### GOAL OF THE EXERCISE
Your output must consist solely of the lines from the one containing "Cd 6.438 3.227 -3.129" through the end of the records, reproduced exactly.

Top of INFORMATION SUPPLIED

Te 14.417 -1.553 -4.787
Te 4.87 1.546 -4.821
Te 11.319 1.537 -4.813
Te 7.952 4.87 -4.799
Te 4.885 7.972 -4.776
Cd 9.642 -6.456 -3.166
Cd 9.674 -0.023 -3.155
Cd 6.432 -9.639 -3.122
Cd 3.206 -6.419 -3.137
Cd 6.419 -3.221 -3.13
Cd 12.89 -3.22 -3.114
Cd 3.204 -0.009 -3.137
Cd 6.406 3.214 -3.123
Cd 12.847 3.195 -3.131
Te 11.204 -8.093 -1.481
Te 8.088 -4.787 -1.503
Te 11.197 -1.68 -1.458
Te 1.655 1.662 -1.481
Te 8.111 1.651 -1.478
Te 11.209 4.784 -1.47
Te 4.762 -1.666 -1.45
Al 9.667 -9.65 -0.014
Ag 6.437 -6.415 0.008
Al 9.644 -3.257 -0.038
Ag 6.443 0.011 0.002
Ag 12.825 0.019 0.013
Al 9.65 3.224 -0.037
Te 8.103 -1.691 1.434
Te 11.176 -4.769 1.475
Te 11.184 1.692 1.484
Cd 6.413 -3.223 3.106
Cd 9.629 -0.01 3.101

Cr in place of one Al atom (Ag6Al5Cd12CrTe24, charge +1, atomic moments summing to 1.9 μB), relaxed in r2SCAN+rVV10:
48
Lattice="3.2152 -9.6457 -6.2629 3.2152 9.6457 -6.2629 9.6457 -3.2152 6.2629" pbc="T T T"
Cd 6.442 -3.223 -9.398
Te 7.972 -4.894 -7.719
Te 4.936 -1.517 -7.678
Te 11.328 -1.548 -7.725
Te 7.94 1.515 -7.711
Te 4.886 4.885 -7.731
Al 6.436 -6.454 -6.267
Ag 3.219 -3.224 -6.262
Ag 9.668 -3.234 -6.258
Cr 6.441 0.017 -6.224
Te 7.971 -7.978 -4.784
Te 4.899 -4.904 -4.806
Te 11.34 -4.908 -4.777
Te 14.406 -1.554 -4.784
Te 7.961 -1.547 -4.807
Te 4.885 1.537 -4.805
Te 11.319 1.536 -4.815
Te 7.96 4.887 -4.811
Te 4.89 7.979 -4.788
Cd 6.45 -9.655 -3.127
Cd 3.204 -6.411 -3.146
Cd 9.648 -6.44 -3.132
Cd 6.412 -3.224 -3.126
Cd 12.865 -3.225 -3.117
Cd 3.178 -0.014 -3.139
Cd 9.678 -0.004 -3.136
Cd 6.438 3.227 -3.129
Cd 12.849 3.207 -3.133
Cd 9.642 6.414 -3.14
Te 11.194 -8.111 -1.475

Bottom of INFORMATION SUPPLIED

### EXPECTED OUTPUT
Cd 6.438 3.227 -3.129
Cd 12.849 3.207 -3.133
Cd 9.642 6.414 -3.14
Te 11.194 -8.111 -1.475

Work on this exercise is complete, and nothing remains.